### What to produce
Find the line with "(PBEsol) & - & -1.46 \\" in the data below, then restate it and all remaining lines exactly, adding nothing.

### Data for review
****
Calculated properties

Crystal; Symmetry; System; Theory; Remark; Calculated bandgap [eV]
monoclinic AsSb5; Cm; (001) biaxial strain, ε = -1.6%; MS-B86bl; -; 0.00
rhombohedral AlCu2Pt2; R-3m; -; r2SCAN; -; 0.00
hexagonal As4N3NaO6; P6/mmm; -; DD-r2SCANH; -; 5.53
Ru2NiAl3; P4/mmm; -; r2SCAN; -; 0.00
trigonal AlGa7S3Se5; P3m1; P = 1 GPa; r2SCAN; -; 1.50
orthorhombic AlV8; Immm; -; PBEsol; doubtful: it relaxed to a cell whose proportions differ from the given one's by over 8%; 0.00
TlVBr6; F-43m; -; r2SCAN; -; 0.40
monoclinic Ag2MgSeSnTe3; Cm; ordered Cm structure with 50% unlike-atom pairs; PBE0; -; 1.44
Compound & Space group & System & Functional & Remark & ΔH$_f$ [eV/atom] \\
\hline
NbNi$_2$Fe & P4/mmm & - & SevenNet-0 (machine-learned potential) & - & -0.07 \\
Al$_2$Sn$_2$O$_7$ & C2/c & - & PBEsol+D3 & doubtful: it includes the strain energy of another functional's geometry & -2.14 \\
Hf$_3$NbO$_8$ & P$\bar{4}$m2 & - & r2SCAN meta-GGA & - & -3.55 \\
C$_7$H$_6$IN$_3$O$_4$S$_2$ & P1 & - & SevenNet-l3i5+D3(BJ) (machine-learned potential) & - & -0.33 \\
Sn$_5$Ge$_6$C & P3m1 & - & MS-PBEl & - & 0.37 \\
CaO$_4$ & C2/c & - & OFR2 & doubtful: it includes the strain energy of another functional's geometry & -1.10 \\
Ba$_4$YSbS$_8$ & Cmmm & - & MACE-MPA-0 (machine-learned potential) & - & -1.58 \\
CaPt$_3$B & P4mm & - & PET-OMat-S (machine-learned potential) & - & -0.71 \\
Cd$_5$HgSe$_3$Te$_3$ & P3m1 & - & HSE06 hybrid DFT & doubtful: it includes the strain energy of another functional's geometry & -0.58 \\
Rb2Se5 & C2/m & - & WC & - & -0.69 \\
ZrHfSnSe6 & P3m1 & - & MACE-MPA-0 (machine-learned potential) & doubtful: it includes the strain energy of another functional's geometry & -1.00 \\
Al$_4$NP$_2$Sb & Amm2 & - & r2SCAN meta-GGA & - & -0.46 \\
FeNi$_3$Pt$_4$ & I4/mmm & - & SevenNet-l3i5 (machine-learned potential) & - & -0.17 \\
CrWMo$_2$C$_2$N$_2$ & P$\bar{3}$m1 & - & MACE-MPA-0 (machine-learned potential) & - & -0.17 \\
FeRh$_2$Zn & P4/mmm & - & r2SCAN+rVV10 & - & -0.38 \\
HfRuNi$_4$ & F$\bar{4}$3m & - & DFT (PBEsol) & - & -0.27 \\
In$_2$GaSb$_3$ & C2/m & ordered, space group C2/m & BEEF-vdW & doubtful: it includes the strain energy of another functional's geometry & 0.07 \\
Cs$_2$CaSnO$_4$ & P$\bar{1}$ & ordered, space group P$\bar{1}$ & vdW-DF & doubtful: it includes the strain energy of another functional's geometry & -2.01 \\
PtNi$_2$CuGa$_4$ & P4mm & - & vdW-DF-cx & doubtful: it includes the strain energy of another functional's geometry & -0.26 \\
YLuBi$_2$ & P4/mmm & - & DFT (PBEsol) & - & -0.86 \\
Mn$_3$Bi & Cmcm & - & MACE-MPA-0 (machine-learned potential) & - & 0.20 \\
NaBrF$_6$ & R$\bar{3}$m & - & DFT (PBEsol) & - & -1.46 \\
Mo$_4$SeTe$_7$ & P3m1 & - & rev-vdW-DF2 & - & -0.27 \\
PdPtSe$_4$ & Pca2$_1$ & - & r2SCAN meta-GGA & - & -0.24 \\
****
### Answer section
NaBrF$_6$ & R$\bar{3}$m & - & DFT (PBEsol) & - & -1.46 \\
Mo$_4$SeTe$_7$ & P3m1 & - & rev-vdW-DF2 & - & -0.27 \\
PdPtSe$_4$ & Pca2$_1$ & - & r2SCAN meta-GGA & - & -0.24 \\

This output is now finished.